Assigned task> Lines from the material below that hold the string "structure" are what is needed; copy each of them.

Supplied information>
----

Calculated properties

According to DFT (r2SCAN), an O atom (bonded to 1 In, 1 Ga and 2 Zn; 3.20 Å from the defect) at an O vacancy (charge 0; the missing O was bonded to 1 In, 1 Ga and 2 Zn; nearest metals Zn at 2.1 Å, Ga at 2.2 Å, In at 2.3 Å, Zn at 2.4 Å and Zn at 3.0 Å) in low-density a-InGaZnO4 (ρ = 4.75 g/cm³) (remark: not checked against measurements; a learned potential made the glass; with the core hole its sign may differ) has an initial-state ΔBE(O 1s) vs. the O mean in the defect-free film of 0.20 eV and an initial-state O 1s core-level binding energy shift relative to the same atom in the defect-free structure of -0.13 eV.
At the transition-state theory on r2SCAN+rVV10 (no better than guessing on published processes) level, the initial uptake of Mo(CO)6 after the inhibitor pivalic acid (100 Pa; a full layer wherever it stays) on Mo(110) (clean) vs. a-SiO2 (4.1 OH nm⁻²) (under 10 Pa of precursor) (remark: this method missed its lab check on sticking probabilities; first steps on ideal surfaces, not a film's selectivity; one patch of a glass that a learned potential made; the slab has a lower form; this approach missed its lab check on selectivity; uptake on Mo(110) is rough) shows a log10(R_Mo(110)/R_SiO2) for uptake at 250 °C of -7.5.
At the DFT (r2SCAN) level, a Ga atom (bonded to 4 O; 3.15 Å from the defect) at interstitial H (charge +1; as a hydroxyl; nearest metals Ga at 2.4 Å, Ga at 2.5 Å, In at 2.6 Å, In at 2.9 Å and In at 3.1 Å) in amorphous In-Ga oxide (In:Ga = 1:2) (remark: such values missed their lab check; a learned potential made the glass) shows a C_Q(⁷¹Ga) of 20.8 MHz and an EFG asymmetry parameter η of 0.58.
According to DFT-PBEsol, the band of the O-H stretch of OH bonded to two Hf (one mode per cell) at the reacting site after the step O-H* + HfCl4 → O-HfCl3* + HCl on HfO2(001) (monoclinic, hydroxylated, 7.6 bridging OH/nm²) (1.1 nm² per periodic cell) (remark: not checked against measurements; the product may have lower forms) has an IR intensity per cell with the field normal to the surface of 34 km/mol.
At the ωB97M-V//ωB97X-D3(BJ) level, gaseous Ga(tBu) (name: (tert-butyl)gallium) shows a positive-ion energy change on relaxing from the neutral's geometry of -0.36 eV.
According to harmonic transition-state theory on r2SCAN+rVV10//rev-vdW-DF2, the dissociation of adsorbed CHCHC into adsorbed CCHC and H on O-precovered Rh(111) (7.9 O atoms per nm²) (slab cell with a surface area of 1.01 nm²) (remark: the same calculation in rev-vdW-DF2 missed its lab check on clean surfaces' barriers; the layer rearranges into a higher form than its reference, and a lower one may exist; the search may have missed a lower arrangement of the layer; the slab's lower magnetic state isn't used) has a log10(k_f/s⁻¹) at 200 °C of 3.4, a log10(k_f/s⁻¹) at 300 °C of 5.1, a log10(k_f/s⁻¹) at 400 °C of 6.3 and a log10 of the reverse rate constant in s⁻¹ at 300 °C, per site at unit coverages of 9.2.
According to PBEsol on r2SCAN geometries, slip by 1/3[1-100] on (0001) in elemental silicon (Si) (space group No. 194) (cut through the narrowly spaced double layer, i.e. the glide set) (remark: not checked against measurements) has an unstable stacking-fault energy, relaxed only along the normal of 1760 mJ/m² and a γ-surface energy at the full slip vector, atoms relaxed only perpendicular to the slip plane of -25.0 mJ/m².
At the LAK on r2SCAN geometries level, Zr-substituted R3m InGaZnO4 (In-site fraction 6.25%, dopant density 7.7×10²⁰ cm⁻³) (crystal with separate Ga and Zn layers, neutral dopants in a periodic supercell, undoped r2SCAN lattice parameters, without SOC) (remark: not checked against measurements) shows a root-mean-square matrix element for electron scattering by dopants, multiplied by the cell volume, at wavevector transfer 0.60 Å⁻¹ and 1.09 eV from the band edge of 38 eV Å³.
At the rev-vdW-DF2 level, NMe3 adsorbed on bare Ir(111) (coverage 0.98 per nm², intact) (remark: the same calculation in r2SCAN+rVV10 missed its lab check) shows an adsorption energy E_ads (negative = exothermic) of -1.37 eV.
At the PBEsol on r2SCAN geometries level, interstitial Al in amorphous CaMgSi2O6 (net charge 0, mean of per-cell minimum-energy sites) (remark: not checked against measurements; a learned potential made the glass; charge or spin leaves the guest in some cells) shows a heat of solution relative to bulk Al of 0.77 eV and an E_sol (ref. free Al atom) of -3.04 eV.
At the DFT (r2SCAN) level, an In atom (bonded to 6 O; 2.90 Å from the defect) at interstitial H (charge +1; as a hydroxyl; nearest metals Zn at 2.2 Å, Ga at 2.5 Å, In at 2.6 Å, In at 2.9 Å and In at 2.9 Å) in amorphous In-Ga-Zn oxide (In:Ga:Zn = 3:1:2) (remark: such values missed their lab check, which had only other elements; a learned potential made the glass) shows a QCC C_Q for In-115 of -279 MHz and an EFG asymmetry parameter η of 0.76.
According to ωB97M-V//ωB97X-D3(BJ), gaseous CoCl(NCMe) (name: (acetonitrile)chlorocobalt) (remark: not checked against measurements; a ground state's spin is unsure) has an EA (adiabatic, to the rearranged anion) of 0.71 eV.
According to ωB97M-V//r2SCAN+rVV10, the ligand transfer O* + NbF5 → O-NbF4* + F*, which hands F to a top Ti atom (originally bonded to 5 O) on adsorbate-free rutile-type TiO2(110) (1.15 nm² slab cell) (remark: not checked against measurements; a higher saddle may lie on the way; sensitive to the slab's thickness) has an E(TS) − E(adsorbed state) of 0.01 eV, a ΔE_TS (relative to the separated reactants) of -2.04 eV, a backward reaction barrier of 0.11 eV and an E_a,overall (largest rise from any state to a later one) of 0.01 eV.
At the rev-vdW-DF2 level, solid Ga(C12H22N3)H2 (C12H22N3 has SMILES CN(C)Cc1ccc(CNC(C)(C)C)[n-]1) (molecular solid, C2/c, 4 f.u. per primitive cell, assumed isostructural with the aluminum analogue) (remark: this method missed its lab check on differences between like compounds; this functional's sublimation energies depend on the pseudopotentials) shows a sublimation energy at 0 K without ZPE of 121.5 kJ/mol, a latent heat of sublimation at 298 K, estimated by subtracting 2RT from the static energy of 116.5 kJ/mol, a negative of the intermolecular lattice energy of 129.6 kJ/mol and a monomer relaxation energy E(optimized) − E(crystal geometry) of -8.1 kJ/mol.
According to optB86b-vdW on r2SCAN geometries, Na migration by the vacancy mechanism in Ta (space group Im-3m) (on Ta's site, paired with a vacancy of Ta) (remark: the same calculation in r2SCAN missed its lab check on differences between solutes) has an intrinsic diffusion activation energy (equilibrium vacancies) of 3.45 eV and an activation energy for diffusion with a frozen-in vacancy concentration of 0.27 eV.
At the r2SCAN-D4//ωB97X-D3(BJ) level, the loss of OH from SnH3(OH) to give SnH3 in the gas phase (remark: not checked against measurements) shows a bond dissociation energy at 0 K of 3.70 eV.
According to transition-state theory with Eckart tunneling on ωB97M-V//ωB97X-D3(BJ), the reaction of SiH2I2 with HCl to form SiH2ClI and HI in the gas phase (remark: this method missed its lab check on rates) has a common logarithm of the high-pressure limiting rate coefficient in cm³ molecule⁻¹ s⁻¹ at 100 °C of -33.1, a common logarithm of the high-pressure limiting rate coefficient in cm³ molecule⁻¹ s⁻¹ at 200 °C of -28.8, a common logarithm of the high-pressure limiting rate coefficient in cm³ molecule⁻¹ s⁻¹ at 300 °C of -25.9 and a common logarithm of the high-pressure limiting rate coefficient in cm³ molecule⁻¹ s⁻¹ at 400 °C of -23.9.
According to r2SCAN+rVV10, HCHO adsorbed on silanol-terminated α-quartz SiO2(0001), 9.7 geminal Si–OH nm⁻² (coverage 0.70 per nm², reacted: CH3O2 (with OH from the surface, on Si)) (remark: this method missed its lab check; other products may be lower) has a reactive adsorption energy relative to the gas-phase molecule (negative = exothermic) of -0.84 eV.
At the scalar-relativistic MP2 level, a single gas-phase pair of neutral Al and Ba atoms (lowest state found, impact parameter b = 0, vs. E_cm) (remark: not checked against measurements) shows a distance of closest approach at 1000 eV of 0.554 Å and a distance of closest approach at 3000 eV of 0.3717 Å.
At the rev-vdW-DF2 level, NH2(ads) on tetragonal WSi2(112), Si termination (slab cell with a surface area of 1.24 nm²) (remark: not checked against measurements) shows an integral formation energy per adsorbate at 0.8 nm⁻², NH3(g)/H2(g) references of -1.07 eV.
According to hybrid DFT (HSE06), tetragonal (P42/nmc) HfO2 with Ce on 12.5% of the cation sites (stress-free, one quasi-random Hf28Ce4O64 cell) (remark: the same calculation in r2SCAN+rVV10 missed its lab check; the tetragonal cell is distorted, and is tetragonal only on average) has a one third of the trace of the static dielectric tensor at fixed strain of 26.9, a minimum principal value of the static relative permittivity tensor at fixed strain of 23.5, an intermediate principal static dielectric constant (strain-clamped) of 27.4 and a highest principal static relative permittivity at constant strain of 29.7.
According to PBE0-D3(BJ)//ωB97X-D3(BJ), the gas-phase dissociation CH4 → CH3 + H (remark: not checked against measurements) has a bond dissociation energy at 0 K of 4.33 eV.
At the r2SCAN+rVV10 level, one Sc atom on a free-standing 1H-WS2 monolayer with an S tetravacancy, two adjacent sites vacant in both the top and bottom faces (activated state for permeation through the membrane) shows an atom-to-midplane distance of the sheet of 0.00 Å, a Bader partial charge of scandium of 1.36 e, a shortest Sc–W interatomic distance of 2.38 Å, a shortest Sc–S interatomic distance of 2.65 Å and a sheet deformation energy of 2.97 eV.
At the RPBE on r2SCAN geometries level, interstitial Ag in amorphous Ti42Si8N50 (geometry-optimized from the largest cavities, site average) (remark: the same calculation in r2SCAN missed its lab check; a learned potential made the glass; the glass settled further at some sites; single hops understate the barrier to diffusion) shows a lowest single-hop migration barrier of 1.80 eV and an insertion energy at the transition state of the easiest hop, with respect to bulk Ag of 2.97 eV.
At the optB88-vdW//rev-vdW-DF2 level, the surface reaction Ta(CH3O)2_ads → Ta(CH3O)_ads + CH3O_ads on TaSi2(10-12), Si termination (remark: this method puts whole depositions too far uphill) shows a reaction energy E_rxn, non-interacting separate adsorbates of -0.12 eV.
According to ωB97X-D3(BJ), gaseous AsO2 (name: arsenic dioxide) has a ZPE of 0.131 eV.
According to RPBE//rev-vdW-DF2, the reaction MoO2Cl2* + Al* → MoO2Cl* + AlCl* on the Mo(111) surface (remark: this method puts whole depositions too far uphill) has a reaction energy E_rxn, non-interacting separate adsorbates of -0.49 eV.
According to DFT-PBEsol, a 3-atom Fe cluster on monolayer MoS2 (lowest form found, unreacted with the surface) (remark: the same calculation in r2SCAN+rVV10 missed its lab check; rests on an intact structure that is metastable against reacting with the surface; a cluster changed between flat and heaped in this method) has an energy per atom to break the cluster up completely into isolated adatoms on the surface of 0.45 eV, an energy required to detach a single atom from the cluster onto the bare surface as an isolated adatom of 0.72 eV, an energy per atom relative to the bulk metal of 2.33 eV and a per-atom atomisation energy of the adsorbed cluster into gas-phase atoms, leaving the clean slab of 3.33 eV.
According to r2SCAN ΔSCF on r2SCAN+rVV10 geometries, an O atom (bonded to 2 C) of gaseous dimethyl ether (Me2O) (gas phase, single molecule) has an O 1s ionization potential (IP, relative to vacuum, aligned to one experimental line) of 538.63 eV, an O 1s binding energy shift relative to O bonded to 2 H in gas-phase H2O of -1.27 eV, an O 1s binding-energy shift excluding final-state relaxation, relative to O coordinated to 2 H in gaseous H2O of 0.01 eV and a final-state component ΔE_final of the O 1s shift from O bonded to 2 H in H2O gas of -1.28 eV.
According to RPBE//r2SCAN+rVV10, (dimethylamino)trimethylsilane adsorbed on bare TiC(100) (1.21 nm² cell) (remark: not checked against measurements) has a ΔE_ads for the molecularly adsorbed state (negative = stable) of 0.61 eV.
At the DFT-PBEsol level, diffusion of the Si vacancy along the (110) twin boundary in MnP-type NiSi (remark: not checked against measurements) shows a segregation energy relative to the same defect in bulk NiSi (negative = favourable) of -0.68 eV.
At the HSE06 on r2SCAN geometries level, an In atom (with a share of the trapped electrons; neighbours O at 2.09, 2.19 and 2.22 Å; nearest metal Zn at 2.75 Å; 2.31 Å from the defect) at interstitial H (charge -1; as a hydroxyl; nearest metals In at 2.3 Å, Zn at 2.4 Å, Zn at 2.5 Å, Zn at 2.5 Å and Zn at 2.6 Å) in amorphous In-Zn-O with In:Zn = 1:5 (remark: such values missed their lab check, which had only other elements; a learned potential made the glass; metals trap two of the electrons, and in HSE06 such forms are almost never as stable as charge +1) shows a QCC C_Q for In-115 of -330 MHz and an EFG asymmetry parameter η of 0.22.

----

Task solution>
According to DFT (r2SCAN), an O atom (bonded to 1 In, 1 Ga and 2 Zn; 3.20 Å from the defect) at an O vacancy (charge 0; the missing O was bonded to 1 In, 1 Ga and 2 Zn; nearest metals Zn at 2.1 Å, Ga at 2.2 Å, In at 2.3 Å, Zn at 2.4 Å and Zn at 3.0 Å) in low-density a-InGaZnO4 (ρ = 4.75 g/cm³) (remark: not checked against measurements; a learned potential made the glass; with the core hole its sign may differ) has an initial-state ΔBE(O 1s) vs. the O mean in the defect-free film of 0.20 eV and an initial-state O 1s core-level binding energy shift relative to the same atom in the defect-free structure of -0.13 eV.
According to DFT-PBEsol, a 3-atom Fe cluster on monolayer MoS2 (lowest form found, unreacted with the surface) (remark: the same calculation in r2SCAN+rVV10 missed its lab check; rests on an intact structure that is metastable against reacting with the surface; a cluster changed between flat and heaped in this method) has an energy per atom to break the cluster up completely into isolated adatoms on the surface of 0.45 eV, an energy required to detach a single atom from the cluster onto the bare surface as an isolated adatom of 0.72 eV, an energy per atom relative to the bulk metal of 2.33 eV and a per-atom atomisation energy of the adsorbed cluster into gas-phase atoms, leaving the clean slab of 3.33 eV.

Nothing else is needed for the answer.